With the records below as your source, retype each line exactly from the top down to the line that contains "F -1.308 3.52 9.714", and include that line.

━━━ Data records ━━━

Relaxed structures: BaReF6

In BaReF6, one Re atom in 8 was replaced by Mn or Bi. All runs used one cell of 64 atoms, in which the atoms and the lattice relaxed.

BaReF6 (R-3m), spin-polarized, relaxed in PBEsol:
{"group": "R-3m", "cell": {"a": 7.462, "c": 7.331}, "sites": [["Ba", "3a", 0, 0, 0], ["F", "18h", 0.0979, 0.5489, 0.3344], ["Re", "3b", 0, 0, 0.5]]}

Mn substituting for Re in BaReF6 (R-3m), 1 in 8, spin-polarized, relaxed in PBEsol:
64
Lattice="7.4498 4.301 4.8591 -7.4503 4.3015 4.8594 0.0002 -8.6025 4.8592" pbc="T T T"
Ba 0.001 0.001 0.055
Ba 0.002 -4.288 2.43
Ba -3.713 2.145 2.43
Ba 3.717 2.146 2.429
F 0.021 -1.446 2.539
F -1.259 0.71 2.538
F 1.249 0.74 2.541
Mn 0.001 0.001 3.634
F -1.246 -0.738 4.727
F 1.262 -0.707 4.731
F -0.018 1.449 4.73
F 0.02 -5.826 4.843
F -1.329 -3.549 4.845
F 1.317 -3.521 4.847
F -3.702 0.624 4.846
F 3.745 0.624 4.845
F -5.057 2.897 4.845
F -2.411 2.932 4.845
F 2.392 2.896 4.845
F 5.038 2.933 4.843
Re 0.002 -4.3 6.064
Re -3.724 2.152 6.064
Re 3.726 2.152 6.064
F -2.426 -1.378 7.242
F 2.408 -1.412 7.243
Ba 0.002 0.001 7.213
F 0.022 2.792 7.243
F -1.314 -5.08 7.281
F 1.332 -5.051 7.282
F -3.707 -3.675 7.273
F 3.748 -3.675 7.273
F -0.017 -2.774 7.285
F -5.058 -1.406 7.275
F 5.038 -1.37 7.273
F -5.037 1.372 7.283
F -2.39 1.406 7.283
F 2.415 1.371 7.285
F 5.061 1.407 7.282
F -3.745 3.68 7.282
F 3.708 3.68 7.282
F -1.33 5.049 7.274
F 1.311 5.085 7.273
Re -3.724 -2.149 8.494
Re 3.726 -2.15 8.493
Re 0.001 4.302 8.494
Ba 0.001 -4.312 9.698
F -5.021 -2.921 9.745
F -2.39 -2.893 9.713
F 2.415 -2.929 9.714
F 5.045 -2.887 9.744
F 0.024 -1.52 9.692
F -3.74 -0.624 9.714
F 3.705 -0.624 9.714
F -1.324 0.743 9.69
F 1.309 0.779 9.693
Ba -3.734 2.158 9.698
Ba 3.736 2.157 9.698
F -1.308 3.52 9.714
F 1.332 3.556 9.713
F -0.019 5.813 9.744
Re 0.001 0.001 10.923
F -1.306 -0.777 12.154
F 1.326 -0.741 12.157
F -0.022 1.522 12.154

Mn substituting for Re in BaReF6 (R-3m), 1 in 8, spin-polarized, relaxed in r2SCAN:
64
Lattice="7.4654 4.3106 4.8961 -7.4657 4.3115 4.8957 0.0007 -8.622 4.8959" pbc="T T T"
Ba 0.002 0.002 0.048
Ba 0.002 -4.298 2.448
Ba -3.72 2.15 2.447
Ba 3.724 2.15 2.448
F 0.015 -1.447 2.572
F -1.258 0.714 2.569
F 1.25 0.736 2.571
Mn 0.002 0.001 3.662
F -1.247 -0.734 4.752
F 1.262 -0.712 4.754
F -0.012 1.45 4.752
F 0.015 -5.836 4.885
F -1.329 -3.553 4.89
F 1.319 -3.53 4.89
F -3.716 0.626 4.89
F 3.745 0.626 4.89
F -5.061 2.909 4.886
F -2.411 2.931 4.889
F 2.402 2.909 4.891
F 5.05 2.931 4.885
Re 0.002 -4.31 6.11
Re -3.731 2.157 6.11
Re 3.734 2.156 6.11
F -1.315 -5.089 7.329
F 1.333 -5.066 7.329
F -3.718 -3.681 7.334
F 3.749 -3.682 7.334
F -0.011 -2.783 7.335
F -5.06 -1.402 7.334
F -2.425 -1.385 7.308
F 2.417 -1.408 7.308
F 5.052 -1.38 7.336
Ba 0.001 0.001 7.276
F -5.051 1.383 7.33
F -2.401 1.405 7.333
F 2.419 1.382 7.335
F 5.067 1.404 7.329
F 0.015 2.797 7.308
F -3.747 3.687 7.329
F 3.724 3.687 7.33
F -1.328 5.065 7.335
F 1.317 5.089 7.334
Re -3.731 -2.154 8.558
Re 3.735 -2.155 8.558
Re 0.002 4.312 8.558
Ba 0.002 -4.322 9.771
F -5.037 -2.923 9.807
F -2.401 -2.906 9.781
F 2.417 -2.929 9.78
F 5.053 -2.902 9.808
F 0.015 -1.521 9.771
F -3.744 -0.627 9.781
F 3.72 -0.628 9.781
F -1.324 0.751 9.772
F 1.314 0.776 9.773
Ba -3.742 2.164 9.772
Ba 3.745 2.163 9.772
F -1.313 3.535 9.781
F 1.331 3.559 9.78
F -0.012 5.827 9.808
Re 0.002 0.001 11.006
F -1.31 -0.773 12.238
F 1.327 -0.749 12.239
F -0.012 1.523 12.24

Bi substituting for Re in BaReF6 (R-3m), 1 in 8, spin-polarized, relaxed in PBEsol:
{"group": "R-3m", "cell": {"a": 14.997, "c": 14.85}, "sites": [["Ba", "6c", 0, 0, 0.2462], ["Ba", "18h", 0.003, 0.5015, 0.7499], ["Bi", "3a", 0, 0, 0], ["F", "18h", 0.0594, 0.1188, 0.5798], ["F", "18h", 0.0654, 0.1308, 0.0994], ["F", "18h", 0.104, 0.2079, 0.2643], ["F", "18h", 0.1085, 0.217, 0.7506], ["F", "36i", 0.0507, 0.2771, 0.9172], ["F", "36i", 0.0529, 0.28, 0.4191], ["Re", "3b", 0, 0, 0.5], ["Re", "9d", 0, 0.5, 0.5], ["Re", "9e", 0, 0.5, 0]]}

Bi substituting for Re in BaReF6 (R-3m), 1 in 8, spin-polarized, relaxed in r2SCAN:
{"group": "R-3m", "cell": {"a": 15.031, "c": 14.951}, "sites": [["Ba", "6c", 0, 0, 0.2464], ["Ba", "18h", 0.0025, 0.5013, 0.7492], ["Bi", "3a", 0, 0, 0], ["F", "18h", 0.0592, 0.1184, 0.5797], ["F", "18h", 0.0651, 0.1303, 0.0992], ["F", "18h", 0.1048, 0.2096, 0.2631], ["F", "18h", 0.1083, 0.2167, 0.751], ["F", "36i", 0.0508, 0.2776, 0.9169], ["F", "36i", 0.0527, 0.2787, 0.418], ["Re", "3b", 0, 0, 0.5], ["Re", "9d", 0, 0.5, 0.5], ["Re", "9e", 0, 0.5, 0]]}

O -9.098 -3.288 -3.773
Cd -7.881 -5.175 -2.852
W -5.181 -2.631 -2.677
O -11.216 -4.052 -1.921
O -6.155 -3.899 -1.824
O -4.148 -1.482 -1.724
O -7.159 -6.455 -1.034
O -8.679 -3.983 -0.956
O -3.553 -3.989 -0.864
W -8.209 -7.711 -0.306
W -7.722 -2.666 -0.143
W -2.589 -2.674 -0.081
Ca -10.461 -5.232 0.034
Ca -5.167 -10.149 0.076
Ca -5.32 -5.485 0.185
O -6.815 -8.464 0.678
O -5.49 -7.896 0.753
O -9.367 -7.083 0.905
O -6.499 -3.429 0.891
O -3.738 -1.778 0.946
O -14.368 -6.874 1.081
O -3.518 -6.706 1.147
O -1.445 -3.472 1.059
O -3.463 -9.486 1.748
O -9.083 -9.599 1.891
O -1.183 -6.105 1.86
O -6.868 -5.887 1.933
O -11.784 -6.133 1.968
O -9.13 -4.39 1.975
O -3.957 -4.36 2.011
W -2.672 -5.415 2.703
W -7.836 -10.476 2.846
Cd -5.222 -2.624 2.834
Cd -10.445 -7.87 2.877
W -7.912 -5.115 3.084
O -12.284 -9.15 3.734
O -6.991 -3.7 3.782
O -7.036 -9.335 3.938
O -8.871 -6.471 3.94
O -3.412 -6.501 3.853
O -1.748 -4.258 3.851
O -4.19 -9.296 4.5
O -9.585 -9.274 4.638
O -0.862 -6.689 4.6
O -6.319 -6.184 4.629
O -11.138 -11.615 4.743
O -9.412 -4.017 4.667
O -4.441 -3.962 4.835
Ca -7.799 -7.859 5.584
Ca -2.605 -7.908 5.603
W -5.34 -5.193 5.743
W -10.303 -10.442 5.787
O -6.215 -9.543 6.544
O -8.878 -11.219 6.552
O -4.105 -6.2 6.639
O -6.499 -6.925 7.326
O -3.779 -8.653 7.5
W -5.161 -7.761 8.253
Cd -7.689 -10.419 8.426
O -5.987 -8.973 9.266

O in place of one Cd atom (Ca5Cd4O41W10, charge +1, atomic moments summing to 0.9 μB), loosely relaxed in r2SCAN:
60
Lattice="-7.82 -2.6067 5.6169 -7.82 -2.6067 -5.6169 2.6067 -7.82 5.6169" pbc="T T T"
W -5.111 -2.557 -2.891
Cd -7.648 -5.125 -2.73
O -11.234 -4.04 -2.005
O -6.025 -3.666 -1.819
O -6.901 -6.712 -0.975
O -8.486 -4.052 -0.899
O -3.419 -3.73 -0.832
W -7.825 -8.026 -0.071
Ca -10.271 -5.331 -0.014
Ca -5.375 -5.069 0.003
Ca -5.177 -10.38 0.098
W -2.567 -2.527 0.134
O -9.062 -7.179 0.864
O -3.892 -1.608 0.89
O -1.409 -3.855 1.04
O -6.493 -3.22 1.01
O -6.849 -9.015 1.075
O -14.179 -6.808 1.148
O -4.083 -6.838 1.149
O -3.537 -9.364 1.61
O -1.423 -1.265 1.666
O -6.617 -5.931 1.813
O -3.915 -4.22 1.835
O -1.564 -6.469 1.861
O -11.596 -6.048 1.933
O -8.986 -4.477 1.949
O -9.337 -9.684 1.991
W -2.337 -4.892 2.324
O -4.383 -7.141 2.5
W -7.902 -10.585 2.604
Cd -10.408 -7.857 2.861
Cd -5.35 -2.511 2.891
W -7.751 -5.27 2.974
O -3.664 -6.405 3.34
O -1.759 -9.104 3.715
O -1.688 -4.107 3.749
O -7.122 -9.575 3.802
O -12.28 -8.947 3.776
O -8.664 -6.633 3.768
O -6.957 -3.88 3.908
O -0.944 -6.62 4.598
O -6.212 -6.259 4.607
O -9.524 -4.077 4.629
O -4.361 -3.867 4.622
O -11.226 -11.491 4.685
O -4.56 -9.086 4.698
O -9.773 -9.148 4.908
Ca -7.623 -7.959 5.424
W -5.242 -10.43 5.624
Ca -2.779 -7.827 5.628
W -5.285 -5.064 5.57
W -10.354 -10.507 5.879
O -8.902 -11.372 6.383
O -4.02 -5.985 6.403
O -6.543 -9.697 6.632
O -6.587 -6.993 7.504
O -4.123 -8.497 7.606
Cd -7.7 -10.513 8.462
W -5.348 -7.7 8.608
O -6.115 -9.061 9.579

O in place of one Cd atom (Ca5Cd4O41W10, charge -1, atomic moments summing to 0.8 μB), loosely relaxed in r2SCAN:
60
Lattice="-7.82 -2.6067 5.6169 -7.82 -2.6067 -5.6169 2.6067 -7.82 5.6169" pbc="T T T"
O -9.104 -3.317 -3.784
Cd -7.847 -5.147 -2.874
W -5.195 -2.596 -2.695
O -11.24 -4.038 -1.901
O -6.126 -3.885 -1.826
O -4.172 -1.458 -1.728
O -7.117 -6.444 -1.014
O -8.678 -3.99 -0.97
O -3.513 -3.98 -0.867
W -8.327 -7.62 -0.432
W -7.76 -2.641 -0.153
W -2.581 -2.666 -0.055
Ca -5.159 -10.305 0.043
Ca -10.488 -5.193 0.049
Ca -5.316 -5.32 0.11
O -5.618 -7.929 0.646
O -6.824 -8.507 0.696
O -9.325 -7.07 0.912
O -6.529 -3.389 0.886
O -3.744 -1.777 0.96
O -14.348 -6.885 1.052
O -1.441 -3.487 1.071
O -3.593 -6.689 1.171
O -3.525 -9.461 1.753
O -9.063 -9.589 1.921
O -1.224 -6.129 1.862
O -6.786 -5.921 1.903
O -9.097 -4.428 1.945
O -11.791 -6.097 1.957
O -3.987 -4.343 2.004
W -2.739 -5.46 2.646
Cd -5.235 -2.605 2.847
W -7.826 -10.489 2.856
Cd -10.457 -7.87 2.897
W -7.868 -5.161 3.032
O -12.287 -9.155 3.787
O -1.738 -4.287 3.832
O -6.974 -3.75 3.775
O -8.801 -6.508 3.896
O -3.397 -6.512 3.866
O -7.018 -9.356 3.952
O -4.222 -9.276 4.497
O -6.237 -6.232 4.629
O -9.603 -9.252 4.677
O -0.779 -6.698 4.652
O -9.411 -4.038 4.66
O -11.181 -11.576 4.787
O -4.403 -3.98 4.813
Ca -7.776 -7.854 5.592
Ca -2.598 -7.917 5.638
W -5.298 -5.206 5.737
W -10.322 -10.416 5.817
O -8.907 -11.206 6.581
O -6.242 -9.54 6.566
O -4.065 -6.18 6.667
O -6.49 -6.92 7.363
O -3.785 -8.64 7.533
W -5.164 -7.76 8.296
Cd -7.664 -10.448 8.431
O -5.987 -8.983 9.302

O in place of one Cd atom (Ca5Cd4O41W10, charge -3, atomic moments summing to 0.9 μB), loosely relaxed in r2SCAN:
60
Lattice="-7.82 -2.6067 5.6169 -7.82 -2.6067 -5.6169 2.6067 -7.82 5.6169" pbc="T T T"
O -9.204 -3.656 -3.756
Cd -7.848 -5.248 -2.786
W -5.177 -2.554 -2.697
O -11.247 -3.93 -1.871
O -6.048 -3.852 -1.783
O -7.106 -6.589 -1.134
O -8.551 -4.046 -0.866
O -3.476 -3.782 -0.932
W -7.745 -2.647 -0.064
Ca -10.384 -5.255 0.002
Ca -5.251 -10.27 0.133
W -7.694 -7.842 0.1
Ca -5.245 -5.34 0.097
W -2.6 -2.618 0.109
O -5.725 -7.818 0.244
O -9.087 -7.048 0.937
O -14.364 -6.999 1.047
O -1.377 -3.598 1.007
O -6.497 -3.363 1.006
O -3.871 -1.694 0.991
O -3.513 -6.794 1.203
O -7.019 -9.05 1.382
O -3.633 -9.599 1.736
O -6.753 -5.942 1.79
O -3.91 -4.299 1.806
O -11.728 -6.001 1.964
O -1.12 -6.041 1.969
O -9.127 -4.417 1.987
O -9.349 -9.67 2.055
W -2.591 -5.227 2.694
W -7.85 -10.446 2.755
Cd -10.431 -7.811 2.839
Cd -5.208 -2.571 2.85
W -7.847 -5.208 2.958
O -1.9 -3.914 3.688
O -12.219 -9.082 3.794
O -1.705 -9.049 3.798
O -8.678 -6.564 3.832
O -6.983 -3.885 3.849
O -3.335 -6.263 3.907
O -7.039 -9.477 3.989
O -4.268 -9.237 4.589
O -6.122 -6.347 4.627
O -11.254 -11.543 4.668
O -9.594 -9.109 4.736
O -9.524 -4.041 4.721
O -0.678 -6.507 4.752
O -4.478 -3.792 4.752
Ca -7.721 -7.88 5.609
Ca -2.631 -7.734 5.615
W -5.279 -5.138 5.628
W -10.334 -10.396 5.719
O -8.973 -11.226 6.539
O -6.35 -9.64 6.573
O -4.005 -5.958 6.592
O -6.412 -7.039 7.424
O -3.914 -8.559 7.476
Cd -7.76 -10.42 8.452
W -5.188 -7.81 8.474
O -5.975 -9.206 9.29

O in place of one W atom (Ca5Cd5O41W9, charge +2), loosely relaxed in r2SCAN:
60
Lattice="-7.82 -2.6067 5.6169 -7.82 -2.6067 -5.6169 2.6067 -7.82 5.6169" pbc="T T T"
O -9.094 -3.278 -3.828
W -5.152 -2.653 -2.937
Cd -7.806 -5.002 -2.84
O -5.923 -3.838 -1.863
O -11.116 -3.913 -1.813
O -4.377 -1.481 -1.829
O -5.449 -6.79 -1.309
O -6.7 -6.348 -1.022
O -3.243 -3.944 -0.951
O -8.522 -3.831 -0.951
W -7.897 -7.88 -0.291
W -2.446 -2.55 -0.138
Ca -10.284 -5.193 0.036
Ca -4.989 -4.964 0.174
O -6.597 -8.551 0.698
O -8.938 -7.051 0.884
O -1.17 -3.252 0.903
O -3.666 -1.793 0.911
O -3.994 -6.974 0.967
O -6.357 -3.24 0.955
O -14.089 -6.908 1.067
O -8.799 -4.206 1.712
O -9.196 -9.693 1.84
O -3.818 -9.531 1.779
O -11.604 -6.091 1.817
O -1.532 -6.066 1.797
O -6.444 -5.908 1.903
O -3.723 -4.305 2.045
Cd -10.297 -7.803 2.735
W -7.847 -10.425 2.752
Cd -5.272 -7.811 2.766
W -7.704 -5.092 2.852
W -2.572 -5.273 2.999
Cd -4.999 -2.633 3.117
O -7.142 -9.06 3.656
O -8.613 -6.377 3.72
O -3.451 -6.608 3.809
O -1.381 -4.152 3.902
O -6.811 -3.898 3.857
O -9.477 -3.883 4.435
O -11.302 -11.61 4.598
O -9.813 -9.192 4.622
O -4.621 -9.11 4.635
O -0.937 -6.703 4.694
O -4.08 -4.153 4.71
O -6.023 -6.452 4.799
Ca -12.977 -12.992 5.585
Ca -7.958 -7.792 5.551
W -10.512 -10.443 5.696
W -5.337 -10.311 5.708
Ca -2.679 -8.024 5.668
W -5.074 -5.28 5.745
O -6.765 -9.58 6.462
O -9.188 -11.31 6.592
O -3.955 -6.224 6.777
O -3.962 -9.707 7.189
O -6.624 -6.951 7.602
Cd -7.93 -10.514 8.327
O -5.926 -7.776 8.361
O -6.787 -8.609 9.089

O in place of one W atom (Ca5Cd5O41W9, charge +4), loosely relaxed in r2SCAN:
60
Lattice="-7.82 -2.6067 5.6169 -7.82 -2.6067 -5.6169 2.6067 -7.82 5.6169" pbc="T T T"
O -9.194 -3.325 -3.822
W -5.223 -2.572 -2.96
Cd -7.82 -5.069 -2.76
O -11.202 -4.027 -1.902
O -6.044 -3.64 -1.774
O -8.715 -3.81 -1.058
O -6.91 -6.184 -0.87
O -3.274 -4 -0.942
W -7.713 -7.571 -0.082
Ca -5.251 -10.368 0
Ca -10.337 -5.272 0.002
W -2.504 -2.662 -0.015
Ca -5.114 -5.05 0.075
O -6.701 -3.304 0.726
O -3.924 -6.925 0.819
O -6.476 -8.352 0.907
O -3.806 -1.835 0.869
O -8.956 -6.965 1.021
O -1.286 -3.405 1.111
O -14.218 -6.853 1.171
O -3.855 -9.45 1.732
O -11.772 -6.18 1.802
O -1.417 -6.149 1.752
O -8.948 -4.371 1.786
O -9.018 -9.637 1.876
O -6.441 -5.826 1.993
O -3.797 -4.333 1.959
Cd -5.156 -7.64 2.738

━━━

## Answer to the problem
Relaxed structures: BaReF6

In BaReF6, one Re atom in 8 was replaced by Mn or Bi. All runs used one cell of 64 atoms, in which the atoms and the lattice relaxed.

BaReF6 (R-3m), spin-polarized, relaxed in PBEsol:
{"group": "R-3m", "cell": {"a": 7.462, "c": 7.331}, "sites": [["Ba", "3a", 0, 0, 0], ["F", "18h", 0.0979, 0.5489, 0.3344], ["Re", "3b", 0, 0, 0.5]]}

Mn substituting for Re in BaReF6 (R-3m), 1 in 8, spin-polarized, relaxed in PBEsol:
64
Lattice="7.4498 4.301 4.8591 -7.4503 4.3015 4.8594 0.0002 -8.6025 4.8592" pbc="T T T"
Ba 0.001 0.001 0.055
Ba 0.002 -4.288 2.43
Ba -3.713 2.145 2.43
Ba 3.717 2.146 2.429
F 0.021 -1.446 2.539
F -1.259 0.71 2.538
F 1.249 0.74 2.541
Mn 0.001 0.001 3.634
F -1.246 -0.738 4.727
F 1.262 -0.707 4.731
F -0.018 1.449 4.73
F 0.02 -5.826 4.843
F -1.329 -3.549 4.845
F 1.317 -3.521 4.847
F -3.702 0.624 4.846
F 3.745 0.624 4.845
F -5.057 2.897 4.845
F -2.411 2.932 4.845
F 2.392 2.896 4.845
F 5.038 2.933 4.843
Re 0.002 -4.3 6.064
Re -3.724 2.152 6.064
Re 3.726 2.152 6.064
F -2.426 -1.378 7.242
F 2.408 -1.412 7.243
Ba 0.002 0.001 7.213
F 0.022 2.792 7.243
F -1.314 -5.08 7.281
F 1.332 -5.051 7.282
F -3.707 -3.675 7.273
F 3.748 -3.675 7.273
F -0.017 -2.774 7.285
F -5.058 -1.406 7.275
F 5.038 -1.37 7.273
F -5.037 1.372 7.283
F -2.39 1.406 7.283
F 2.415 1.371 7.285
F 5.061 1.407 7.282
F -3.745 3.68 7.282
F 3.708 3.68 7.282
F -1.33 5.049 7.274
F 1.311 5.085 7.273
Re -3.724 -2.149 8.494
Re 3.726 -2.15 8.493
Re 0.001 4.302 8.494
Ba 0.001 -4.312 9.698
F -5.021 -2.921 9.745
F -2.39 -2.893 9.713
F 2.415 -2.929 9.714
F 5.045 -2.887 9.744
F 0.024 -1.52 9.692
F -3.74 -0.624 9.714
F 3.705 -0.624 9.714
F -1.324 0.743 9.69
F 1.309 0.779 9.693
Ba -3.734 2.158 9.698
Ba 3.736 2.157 9.698
F -1.308 3.52 9.714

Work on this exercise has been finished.